● TRY IT: Quote the listing below in its entirety.

------ GIVEN DATA ------

Calculated properties

- Hg2Zn2S3Te [Pm, monoclinic], Ga_Zn defect (site 2 of 4), substitution level 1/8: HSE06 computed E_gap (HOMO-LUMO) 0.000 eV
- Cs2NiP2S6 [P21/c], Rb substituting for Cs, 1 in 8: LDA computed E_gap (HOMO-LUMO) 0.260 eV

------

● RESPONSE AREA:
Calculated properties

- Hg2Zn2S3Te [Pm, monoclinic], Ga_Zn defect (site 2 of 4), substitution level 1/8: HSE06 computed E_gap (HOMO-LUMO) 0.000 eV
- Cs2NiP2S6 [P21/c], Rb substituting for Cs, 1 in 8: LDA computed E_gap (HOMO-LUMO) 0.260 eV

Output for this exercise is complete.